◆ EXERCISE OBJECTIVE
Everything in the data below is left aside except the lines from the one containing "Ca₂NF (calcium nitride" through the one containing "51.8 cm-1 \\"; repeat those exactly.

◆ INFORMATION PROVIDED
________

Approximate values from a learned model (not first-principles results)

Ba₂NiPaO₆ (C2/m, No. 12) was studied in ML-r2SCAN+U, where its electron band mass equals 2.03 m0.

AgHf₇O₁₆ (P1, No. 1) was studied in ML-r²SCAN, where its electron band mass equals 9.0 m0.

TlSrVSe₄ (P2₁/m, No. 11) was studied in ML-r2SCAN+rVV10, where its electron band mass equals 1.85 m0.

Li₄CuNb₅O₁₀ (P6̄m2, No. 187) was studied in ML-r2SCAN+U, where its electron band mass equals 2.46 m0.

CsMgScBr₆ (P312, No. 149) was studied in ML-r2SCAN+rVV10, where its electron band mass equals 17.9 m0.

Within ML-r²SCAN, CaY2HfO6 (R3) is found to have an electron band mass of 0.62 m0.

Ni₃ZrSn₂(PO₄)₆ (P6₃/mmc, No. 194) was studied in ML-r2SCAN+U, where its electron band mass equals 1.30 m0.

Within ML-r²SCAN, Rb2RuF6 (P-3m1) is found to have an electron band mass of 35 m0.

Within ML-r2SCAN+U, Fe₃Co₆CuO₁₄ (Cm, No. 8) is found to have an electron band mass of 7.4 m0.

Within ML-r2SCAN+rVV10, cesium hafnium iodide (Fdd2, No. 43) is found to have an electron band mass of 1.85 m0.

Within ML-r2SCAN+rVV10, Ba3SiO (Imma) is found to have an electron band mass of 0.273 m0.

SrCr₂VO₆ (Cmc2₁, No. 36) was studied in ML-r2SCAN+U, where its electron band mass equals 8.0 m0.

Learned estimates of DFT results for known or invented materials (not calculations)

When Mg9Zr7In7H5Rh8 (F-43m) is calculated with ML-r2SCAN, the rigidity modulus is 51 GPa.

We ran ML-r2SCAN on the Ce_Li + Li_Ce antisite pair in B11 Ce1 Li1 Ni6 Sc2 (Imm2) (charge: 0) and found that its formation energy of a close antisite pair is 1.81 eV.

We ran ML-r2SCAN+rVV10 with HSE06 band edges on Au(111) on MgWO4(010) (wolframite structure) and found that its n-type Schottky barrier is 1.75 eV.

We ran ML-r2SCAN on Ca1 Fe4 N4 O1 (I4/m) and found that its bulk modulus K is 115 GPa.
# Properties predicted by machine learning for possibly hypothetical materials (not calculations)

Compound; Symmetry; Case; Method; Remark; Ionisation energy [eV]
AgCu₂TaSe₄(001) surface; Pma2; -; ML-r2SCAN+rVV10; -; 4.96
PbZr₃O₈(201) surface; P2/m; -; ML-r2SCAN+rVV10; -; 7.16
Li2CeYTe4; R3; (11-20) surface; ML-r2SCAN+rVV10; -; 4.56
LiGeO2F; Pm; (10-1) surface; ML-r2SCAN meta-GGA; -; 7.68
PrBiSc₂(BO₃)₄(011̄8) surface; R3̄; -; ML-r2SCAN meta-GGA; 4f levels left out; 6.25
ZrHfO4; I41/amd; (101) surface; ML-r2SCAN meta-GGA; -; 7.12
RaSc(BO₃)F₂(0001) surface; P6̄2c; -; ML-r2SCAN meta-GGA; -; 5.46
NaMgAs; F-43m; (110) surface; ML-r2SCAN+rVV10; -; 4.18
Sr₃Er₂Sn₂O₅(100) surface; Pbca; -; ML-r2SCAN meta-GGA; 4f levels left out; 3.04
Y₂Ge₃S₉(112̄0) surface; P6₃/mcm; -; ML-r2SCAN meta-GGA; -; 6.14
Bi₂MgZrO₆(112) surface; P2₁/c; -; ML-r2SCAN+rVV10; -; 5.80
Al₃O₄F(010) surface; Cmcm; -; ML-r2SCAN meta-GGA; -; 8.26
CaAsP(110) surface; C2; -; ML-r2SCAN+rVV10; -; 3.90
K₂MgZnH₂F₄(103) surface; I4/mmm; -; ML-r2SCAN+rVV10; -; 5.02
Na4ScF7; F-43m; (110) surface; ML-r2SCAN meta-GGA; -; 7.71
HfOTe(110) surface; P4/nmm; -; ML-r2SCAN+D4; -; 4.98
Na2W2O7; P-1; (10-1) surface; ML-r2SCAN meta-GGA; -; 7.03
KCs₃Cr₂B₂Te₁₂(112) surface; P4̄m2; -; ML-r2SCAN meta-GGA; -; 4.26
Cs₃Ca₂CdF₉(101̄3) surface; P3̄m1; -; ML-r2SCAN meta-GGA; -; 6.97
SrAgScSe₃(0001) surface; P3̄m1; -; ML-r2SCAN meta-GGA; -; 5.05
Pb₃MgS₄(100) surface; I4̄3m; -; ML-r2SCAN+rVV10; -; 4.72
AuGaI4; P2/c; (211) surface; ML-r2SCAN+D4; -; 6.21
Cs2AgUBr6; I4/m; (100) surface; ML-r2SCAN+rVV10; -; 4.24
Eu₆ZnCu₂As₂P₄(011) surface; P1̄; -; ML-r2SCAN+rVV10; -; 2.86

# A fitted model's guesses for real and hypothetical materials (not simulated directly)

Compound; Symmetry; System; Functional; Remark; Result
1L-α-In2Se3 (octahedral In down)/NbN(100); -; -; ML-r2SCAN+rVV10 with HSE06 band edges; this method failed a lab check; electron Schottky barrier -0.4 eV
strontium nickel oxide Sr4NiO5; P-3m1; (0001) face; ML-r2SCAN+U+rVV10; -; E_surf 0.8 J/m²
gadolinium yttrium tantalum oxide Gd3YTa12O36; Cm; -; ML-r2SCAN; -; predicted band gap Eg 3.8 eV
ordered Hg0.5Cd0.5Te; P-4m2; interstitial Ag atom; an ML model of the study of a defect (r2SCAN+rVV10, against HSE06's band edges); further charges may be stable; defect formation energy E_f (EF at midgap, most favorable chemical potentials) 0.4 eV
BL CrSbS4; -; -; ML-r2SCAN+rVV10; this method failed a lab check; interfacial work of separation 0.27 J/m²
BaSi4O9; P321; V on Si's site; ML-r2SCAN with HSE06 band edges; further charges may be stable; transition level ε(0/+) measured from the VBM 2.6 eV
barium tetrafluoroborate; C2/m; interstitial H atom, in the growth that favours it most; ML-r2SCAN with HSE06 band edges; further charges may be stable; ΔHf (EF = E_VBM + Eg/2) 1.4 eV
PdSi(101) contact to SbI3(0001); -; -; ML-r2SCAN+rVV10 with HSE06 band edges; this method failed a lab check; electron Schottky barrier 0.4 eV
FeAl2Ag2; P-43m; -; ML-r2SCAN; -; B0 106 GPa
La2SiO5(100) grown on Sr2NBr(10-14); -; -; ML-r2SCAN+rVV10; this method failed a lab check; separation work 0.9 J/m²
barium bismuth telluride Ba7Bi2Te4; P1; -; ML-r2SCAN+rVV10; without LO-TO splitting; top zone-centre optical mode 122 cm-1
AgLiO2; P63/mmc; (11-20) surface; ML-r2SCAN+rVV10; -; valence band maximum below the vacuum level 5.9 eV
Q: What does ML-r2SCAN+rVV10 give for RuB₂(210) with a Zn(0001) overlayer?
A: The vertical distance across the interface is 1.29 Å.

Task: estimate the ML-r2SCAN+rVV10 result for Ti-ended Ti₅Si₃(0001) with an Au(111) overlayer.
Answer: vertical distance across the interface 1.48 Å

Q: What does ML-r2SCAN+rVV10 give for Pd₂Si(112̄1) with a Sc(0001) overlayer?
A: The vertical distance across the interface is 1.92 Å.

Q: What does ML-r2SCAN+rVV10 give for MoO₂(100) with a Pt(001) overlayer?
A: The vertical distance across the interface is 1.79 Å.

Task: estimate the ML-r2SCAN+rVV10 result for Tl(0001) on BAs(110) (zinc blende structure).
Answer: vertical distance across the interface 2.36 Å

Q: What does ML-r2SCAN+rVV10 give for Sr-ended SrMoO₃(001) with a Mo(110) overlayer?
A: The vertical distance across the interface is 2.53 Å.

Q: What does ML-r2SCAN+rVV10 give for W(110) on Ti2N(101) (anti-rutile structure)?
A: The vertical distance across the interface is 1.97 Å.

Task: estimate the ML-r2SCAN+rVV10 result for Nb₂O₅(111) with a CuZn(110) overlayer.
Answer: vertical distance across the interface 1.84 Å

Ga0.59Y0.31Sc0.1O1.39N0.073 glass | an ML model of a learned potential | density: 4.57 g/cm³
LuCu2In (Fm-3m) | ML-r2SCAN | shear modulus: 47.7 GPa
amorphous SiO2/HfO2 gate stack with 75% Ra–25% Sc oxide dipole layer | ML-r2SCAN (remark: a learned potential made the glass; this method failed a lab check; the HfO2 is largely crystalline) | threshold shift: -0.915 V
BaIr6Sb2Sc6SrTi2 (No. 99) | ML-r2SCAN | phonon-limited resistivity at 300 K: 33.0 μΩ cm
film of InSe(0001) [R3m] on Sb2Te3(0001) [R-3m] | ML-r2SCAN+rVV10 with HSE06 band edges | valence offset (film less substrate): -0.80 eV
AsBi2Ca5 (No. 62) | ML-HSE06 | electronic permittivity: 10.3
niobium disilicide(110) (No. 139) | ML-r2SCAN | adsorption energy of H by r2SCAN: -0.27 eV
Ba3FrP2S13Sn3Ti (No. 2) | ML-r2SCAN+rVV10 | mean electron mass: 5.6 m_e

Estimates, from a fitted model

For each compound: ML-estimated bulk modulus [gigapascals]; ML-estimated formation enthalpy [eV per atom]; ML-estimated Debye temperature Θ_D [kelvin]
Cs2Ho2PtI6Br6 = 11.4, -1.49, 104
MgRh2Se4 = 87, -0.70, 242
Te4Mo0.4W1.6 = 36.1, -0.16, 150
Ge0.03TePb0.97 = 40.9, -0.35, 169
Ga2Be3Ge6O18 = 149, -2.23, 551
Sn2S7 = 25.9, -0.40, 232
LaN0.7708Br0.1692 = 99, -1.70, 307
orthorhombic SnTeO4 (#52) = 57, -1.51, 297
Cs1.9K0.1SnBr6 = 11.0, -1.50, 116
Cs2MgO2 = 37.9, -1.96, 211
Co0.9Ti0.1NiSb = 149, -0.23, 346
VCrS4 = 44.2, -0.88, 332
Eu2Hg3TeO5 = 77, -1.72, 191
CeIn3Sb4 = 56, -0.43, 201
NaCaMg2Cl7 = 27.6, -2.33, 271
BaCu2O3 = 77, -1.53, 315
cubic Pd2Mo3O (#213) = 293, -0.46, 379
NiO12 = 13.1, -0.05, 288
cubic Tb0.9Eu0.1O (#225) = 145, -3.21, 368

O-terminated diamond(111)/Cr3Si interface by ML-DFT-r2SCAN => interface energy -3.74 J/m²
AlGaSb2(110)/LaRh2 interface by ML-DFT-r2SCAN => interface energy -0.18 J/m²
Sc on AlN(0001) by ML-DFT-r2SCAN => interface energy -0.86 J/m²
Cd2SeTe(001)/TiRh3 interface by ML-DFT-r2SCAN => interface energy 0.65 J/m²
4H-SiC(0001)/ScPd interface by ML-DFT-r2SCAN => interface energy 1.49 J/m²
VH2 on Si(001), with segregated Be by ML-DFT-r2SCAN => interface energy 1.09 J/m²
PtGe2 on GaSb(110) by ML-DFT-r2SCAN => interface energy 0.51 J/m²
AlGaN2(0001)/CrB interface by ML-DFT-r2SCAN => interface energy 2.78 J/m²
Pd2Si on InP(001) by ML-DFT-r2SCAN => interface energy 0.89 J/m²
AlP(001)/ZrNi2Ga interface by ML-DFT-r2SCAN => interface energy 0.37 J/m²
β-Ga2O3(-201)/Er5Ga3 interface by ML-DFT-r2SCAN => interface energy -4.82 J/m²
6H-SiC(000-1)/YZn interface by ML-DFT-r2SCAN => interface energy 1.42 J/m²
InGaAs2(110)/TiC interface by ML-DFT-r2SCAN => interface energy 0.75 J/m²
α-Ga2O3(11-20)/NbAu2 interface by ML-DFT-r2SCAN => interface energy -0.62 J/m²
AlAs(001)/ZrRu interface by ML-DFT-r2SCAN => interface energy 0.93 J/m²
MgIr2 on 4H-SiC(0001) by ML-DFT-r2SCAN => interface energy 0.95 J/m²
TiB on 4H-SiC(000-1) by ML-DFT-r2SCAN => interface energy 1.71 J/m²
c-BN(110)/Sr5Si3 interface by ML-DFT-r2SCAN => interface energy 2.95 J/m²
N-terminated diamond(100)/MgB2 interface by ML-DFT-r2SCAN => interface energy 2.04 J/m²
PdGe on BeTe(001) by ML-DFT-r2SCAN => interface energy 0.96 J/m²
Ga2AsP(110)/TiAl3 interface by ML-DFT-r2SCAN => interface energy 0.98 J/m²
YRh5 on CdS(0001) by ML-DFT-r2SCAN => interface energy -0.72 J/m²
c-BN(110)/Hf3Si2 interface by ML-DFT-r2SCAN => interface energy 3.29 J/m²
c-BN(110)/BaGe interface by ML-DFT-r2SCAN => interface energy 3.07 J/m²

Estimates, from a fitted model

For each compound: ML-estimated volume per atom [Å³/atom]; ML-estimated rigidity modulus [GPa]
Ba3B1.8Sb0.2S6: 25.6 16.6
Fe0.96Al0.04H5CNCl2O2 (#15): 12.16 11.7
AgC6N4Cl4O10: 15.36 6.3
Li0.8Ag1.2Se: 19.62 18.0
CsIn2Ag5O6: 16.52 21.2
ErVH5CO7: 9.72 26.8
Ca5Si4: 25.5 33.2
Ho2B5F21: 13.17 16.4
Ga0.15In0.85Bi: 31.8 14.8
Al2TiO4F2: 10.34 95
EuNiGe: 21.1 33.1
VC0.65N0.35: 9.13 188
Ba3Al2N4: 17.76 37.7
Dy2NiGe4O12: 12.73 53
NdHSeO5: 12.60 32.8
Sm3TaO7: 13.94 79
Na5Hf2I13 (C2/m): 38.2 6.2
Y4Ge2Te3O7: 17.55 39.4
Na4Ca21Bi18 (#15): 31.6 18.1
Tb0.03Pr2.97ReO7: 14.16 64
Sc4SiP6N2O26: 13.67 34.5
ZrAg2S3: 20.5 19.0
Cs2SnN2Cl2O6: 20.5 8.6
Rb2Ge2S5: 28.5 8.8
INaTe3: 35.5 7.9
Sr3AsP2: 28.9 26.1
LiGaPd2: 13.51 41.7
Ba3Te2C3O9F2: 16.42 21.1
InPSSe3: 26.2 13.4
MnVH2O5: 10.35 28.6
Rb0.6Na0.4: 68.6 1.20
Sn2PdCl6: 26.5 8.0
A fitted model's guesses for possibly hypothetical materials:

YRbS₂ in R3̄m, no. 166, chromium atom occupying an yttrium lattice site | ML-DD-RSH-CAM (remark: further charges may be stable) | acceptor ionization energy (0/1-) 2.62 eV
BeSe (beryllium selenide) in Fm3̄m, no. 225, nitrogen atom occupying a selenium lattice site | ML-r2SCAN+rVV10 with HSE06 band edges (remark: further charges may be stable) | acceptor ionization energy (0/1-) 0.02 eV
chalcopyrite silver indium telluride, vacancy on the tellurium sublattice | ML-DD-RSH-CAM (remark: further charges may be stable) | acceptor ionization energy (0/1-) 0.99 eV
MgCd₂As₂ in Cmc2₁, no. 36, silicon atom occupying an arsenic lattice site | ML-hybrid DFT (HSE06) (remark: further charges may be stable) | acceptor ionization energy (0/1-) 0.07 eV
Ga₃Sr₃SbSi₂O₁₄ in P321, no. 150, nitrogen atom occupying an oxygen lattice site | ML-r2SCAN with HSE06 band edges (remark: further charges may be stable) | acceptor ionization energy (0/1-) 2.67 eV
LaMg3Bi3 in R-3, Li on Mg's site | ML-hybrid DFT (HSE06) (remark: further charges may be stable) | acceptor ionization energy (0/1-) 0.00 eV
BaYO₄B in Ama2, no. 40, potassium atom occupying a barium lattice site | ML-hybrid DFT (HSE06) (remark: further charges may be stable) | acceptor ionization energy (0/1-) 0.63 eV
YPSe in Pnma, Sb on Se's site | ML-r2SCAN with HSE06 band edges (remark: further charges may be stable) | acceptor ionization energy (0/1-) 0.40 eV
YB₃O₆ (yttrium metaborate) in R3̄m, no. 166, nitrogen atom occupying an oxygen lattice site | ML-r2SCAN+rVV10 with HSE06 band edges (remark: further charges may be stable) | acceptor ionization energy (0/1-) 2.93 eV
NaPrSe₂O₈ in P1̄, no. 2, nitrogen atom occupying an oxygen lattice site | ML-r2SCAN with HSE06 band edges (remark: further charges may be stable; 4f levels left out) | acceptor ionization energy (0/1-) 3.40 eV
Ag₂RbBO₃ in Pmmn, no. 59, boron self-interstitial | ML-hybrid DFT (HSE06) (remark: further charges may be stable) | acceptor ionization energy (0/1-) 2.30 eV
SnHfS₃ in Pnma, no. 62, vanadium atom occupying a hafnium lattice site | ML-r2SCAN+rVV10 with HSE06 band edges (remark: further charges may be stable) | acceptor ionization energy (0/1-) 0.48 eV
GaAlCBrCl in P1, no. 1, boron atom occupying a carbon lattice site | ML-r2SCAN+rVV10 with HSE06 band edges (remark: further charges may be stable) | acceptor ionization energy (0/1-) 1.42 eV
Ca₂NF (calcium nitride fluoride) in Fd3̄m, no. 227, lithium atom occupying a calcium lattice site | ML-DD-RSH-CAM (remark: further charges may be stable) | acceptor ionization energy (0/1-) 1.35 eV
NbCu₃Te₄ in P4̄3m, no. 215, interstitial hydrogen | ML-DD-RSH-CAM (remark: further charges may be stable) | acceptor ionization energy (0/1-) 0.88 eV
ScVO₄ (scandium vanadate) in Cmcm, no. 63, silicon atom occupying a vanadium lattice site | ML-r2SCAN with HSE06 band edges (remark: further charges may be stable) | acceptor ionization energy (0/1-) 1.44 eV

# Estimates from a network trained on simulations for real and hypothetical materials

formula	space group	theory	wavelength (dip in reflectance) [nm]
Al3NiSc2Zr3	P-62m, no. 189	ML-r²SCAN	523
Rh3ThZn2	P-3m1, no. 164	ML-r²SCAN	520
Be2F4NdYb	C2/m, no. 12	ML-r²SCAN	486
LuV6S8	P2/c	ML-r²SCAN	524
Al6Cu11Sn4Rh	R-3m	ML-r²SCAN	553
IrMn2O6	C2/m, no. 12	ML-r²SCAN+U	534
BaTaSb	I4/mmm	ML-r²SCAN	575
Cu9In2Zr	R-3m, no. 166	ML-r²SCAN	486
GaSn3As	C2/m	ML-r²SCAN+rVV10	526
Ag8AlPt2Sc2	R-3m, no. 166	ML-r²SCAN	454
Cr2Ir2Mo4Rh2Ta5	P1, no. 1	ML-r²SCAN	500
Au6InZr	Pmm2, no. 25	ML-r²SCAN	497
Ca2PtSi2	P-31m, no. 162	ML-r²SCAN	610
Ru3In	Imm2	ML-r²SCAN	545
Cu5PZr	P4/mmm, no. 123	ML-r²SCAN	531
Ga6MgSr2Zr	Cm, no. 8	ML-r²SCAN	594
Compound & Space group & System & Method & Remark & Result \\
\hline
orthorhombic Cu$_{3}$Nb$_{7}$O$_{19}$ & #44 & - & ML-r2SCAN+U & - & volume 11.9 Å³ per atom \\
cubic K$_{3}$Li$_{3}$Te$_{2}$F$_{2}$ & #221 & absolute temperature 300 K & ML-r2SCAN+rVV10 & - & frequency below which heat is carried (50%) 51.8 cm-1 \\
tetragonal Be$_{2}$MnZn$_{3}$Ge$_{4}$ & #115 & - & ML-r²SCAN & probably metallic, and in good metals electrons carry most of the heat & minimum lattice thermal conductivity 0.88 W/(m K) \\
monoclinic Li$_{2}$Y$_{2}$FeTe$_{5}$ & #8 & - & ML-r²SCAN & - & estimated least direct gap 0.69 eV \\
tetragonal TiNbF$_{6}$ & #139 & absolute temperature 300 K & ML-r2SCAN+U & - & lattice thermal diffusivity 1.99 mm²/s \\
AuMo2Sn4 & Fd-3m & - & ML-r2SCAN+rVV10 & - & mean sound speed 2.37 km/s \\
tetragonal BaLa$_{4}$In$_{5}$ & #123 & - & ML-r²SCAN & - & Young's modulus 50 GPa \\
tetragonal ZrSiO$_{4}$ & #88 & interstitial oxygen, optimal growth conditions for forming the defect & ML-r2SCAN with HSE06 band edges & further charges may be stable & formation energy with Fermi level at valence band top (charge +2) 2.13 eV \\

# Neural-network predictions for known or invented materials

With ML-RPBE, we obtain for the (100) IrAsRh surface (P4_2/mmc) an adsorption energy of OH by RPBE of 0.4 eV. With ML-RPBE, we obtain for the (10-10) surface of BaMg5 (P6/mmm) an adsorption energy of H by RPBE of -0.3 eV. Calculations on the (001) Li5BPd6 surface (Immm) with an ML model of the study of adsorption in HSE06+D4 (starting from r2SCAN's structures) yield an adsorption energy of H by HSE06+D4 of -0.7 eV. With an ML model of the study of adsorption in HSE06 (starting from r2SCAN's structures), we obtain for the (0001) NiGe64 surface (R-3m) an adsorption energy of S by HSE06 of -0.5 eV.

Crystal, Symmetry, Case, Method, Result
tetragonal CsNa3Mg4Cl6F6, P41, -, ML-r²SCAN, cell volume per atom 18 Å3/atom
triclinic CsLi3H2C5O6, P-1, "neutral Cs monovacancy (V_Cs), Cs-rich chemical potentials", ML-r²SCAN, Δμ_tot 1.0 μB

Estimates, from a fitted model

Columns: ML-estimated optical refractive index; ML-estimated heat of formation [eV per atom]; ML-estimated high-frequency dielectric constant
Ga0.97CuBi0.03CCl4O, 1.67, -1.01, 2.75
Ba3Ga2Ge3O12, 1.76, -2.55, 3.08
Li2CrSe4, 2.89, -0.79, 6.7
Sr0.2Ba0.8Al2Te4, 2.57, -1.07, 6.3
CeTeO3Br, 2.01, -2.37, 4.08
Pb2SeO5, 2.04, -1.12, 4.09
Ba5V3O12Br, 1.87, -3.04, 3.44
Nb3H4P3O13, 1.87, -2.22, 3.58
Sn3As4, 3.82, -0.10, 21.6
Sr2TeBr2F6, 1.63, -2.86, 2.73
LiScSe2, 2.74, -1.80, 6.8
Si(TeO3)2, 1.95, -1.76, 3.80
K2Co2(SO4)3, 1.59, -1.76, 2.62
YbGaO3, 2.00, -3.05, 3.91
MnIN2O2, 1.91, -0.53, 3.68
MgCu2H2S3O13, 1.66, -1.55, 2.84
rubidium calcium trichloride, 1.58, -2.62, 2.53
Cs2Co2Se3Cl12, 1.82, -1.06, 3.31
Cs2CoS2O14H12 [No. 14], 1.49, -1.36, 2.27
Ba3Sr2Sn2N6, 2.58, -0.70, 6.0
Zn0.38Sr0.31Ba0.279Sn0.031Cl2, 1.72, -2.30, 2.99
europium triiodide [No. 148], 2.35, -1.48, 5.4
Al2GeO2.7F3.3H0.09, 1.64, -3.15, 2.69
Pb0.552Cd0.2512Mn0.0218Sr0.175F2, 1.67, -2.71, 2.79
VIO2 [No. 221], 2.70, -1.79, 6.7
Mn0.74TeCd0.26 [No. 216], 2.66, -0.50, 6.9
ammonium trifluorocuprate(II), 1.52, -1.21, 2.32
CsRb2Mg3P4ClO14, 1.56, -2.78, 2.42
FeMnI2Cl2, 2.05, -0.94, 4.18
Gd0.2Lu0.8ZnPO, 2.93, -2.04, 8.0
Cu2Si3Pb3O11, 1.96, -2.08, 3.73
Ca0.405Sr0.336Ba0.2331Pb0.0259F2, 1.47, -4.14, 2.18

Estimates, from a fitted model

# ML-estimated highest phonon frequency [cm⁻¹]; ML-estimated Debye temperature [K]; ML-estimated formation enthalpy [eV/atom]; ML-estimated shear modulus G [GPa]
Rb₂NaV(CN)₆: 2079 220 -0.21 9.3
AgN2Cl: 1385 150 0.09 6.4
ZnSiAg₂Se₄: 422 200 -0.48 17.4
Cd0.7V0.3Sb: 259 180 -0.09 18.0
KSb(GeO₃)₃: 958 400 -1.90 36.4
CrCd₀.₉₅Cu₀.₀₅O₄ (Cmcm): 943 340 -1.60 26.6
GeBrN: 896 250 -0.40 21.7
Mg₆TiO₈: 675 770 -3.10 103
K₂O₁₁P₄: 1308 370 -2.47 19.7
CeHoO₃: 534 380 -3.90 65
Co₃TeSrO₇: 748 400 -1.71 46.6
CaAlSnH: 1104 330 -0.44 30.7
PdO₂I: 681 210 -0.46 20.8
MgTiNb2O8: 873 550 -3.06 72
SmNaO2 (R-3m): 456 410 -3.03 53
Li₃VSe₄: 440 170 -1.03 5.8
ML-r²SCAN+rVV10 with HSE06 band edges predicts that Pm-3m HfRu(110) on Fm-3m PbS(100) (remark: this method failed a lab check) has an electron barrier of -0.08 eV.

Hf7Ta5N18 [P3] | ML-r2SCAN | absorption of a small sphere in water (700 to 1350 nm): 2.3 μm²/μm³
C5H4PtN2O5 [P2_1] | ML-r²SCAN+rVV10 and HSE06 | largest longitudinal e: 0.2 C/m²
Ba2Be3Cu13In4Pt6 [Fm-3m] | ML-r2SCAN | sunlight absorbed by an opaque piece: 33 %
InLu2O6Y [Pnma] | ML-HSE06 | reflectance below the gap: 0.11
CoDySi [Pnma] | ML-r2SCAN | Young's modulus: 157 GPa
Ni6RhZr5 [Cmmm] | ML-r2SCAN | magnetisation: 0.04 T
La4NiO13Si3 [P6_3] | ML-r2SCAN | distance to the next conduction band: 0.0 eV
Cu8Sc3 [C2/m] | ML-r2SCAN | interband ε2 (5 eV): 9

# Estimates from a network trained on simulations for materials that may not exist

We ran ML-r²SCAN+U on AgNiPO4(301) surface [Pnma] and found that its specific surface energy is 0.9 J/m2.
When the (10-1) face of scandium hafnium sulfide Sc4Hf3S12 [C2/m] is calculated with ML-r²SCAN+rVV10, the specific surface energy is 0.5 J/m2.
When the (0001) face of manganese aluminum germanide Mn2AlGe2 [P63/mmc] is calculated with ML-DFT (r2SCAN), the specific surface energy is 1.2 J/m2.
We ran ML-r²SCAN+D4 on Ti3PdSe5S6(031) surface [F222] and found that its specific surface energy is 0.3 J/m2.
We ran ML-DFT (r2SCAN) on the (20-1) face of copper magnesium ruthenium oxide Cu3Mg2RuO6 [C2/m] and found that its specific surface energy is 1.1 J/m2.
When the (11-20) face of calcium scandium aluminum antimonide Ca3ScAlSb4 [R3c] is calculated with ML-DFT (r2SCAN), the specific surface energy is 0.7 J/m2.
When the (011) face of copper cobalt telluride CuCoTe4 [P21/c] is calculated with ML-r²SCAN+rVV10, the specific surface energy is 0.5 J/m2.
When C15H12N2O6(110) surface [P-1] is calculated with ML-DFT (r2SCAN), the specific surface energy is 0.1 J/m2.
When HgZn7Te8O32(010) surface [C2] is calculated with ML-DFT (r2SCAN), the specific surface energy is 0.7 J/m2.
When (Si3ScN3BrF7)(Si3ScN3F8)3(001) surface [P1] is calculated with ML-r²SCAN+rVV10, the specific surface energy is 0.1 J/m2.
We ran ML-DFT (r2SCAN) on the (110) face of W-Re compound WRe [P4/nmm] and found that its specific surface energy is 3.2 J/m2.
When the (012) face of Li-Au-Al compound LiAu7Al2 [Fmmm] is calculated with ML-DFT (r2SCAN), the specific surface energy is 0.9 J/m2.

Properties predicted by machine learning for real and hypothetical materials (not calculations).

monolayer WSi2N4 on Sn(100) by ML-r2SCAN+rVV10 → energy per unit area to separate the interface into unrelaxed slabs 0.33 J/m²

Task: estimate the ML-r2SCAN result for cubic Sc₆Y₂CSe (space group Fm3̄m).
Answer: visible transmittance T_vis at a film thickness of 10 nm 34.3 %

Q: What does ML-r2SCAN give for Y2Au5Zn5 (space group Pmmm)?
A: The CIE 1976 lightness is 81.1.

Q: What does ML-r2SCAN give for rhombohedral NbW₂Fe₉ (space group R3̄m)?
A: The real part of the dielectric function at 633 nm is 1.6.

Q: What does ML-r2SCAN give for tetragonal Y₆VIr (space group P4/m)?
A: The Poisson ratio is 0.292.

________

◆ SOLUTION
Ca₂NF (calcium nitride fluoride) in Fd3̄m, no. 227, lithium atom occupying a calcium lattice site | ML-DD-RSH-CAM (remark: further charges may be stable) | acceptor ionization energy (0/1-) 1.35 eV
NbCu₃Te₄ in P4̄3m, no. 215, interstitial hydrogen | ML-DD-RSH-CAM (remark: further charges may be stable) | acceptor ionization energy (0/1-) 0.88 eV
ScVO₄ (scandium vanadate) in Cmcm, no. 63, silicon atom occupying a vanadium lattice site | ML-r2SCAN with HSE06 band edges (remark: further charges may be stable) | acceptor ionization energy (0/1-) 1.44 eV

# Estimates from a network trained on simulations for real and hypothetical materials

formula	space group	theory	wavelength (dip in reflectance) [nm]
Al3NiSc2Zr3	P-62m, no. 189	ML-r²SCAN	523
Rh3ThZn2	P-3m1, no. 164	ML-r²SCAN	520
Be2F4NdYb	C2/m, no. 12	ML-r²SCAN	486
LuV6S8	P2/c	ML-r²SCAN	524
Al6Cu11Sn4Rh	R-3m	ML-r²SCAN	553
IrMn2O6	C2/m, no. 12	ML-r²SCAN+U	534
BaTaSb	I4/mmm	ML-r²SCAN	575
Cu9In2Zr	R-3m, no. 166	ML-r²SCAN	486
GaSn3As	C2/m	ML-r²SCAN+rVV10	526
Ag8AlPt2Sc2	R-3m, no. 166	ML-r²SCAN	454
Cr2Ir2Mo4Rh2Ta5	P1, no. 1	ML-r²SCAN	500
Au6InZr	Pmm2, no. 25	ML-r²SCAN	497
Ca2PtSi2	P-31m, no. 162	ML-r²SCAN	610
Ru3In	Imm2	ML-r²SCAN	545
Cu5PZr	P4/mmm, no. 123	ML-r²SCAN	531
Ga6MgSr2Zr	Cm, no. 8	ML-r²SCAN	594
Compound & Space group & System & Method & Remark & Result \\
\hline
orthorhombic Cu$_{3}$Nb$_{7}$O$_{19}$ & #44 & - & ML-r2SCAN+U & - & volume 11.9 Å³ per atom \\
cubic K$_{3}$Li$_{3}$Te$_{2}$F$_{2}$ & #221 & absolute temperature 300 K & ML-r2SCAN+rVV10 & - & frequency below which heat is carried (50%) 51.8 cm-1 \\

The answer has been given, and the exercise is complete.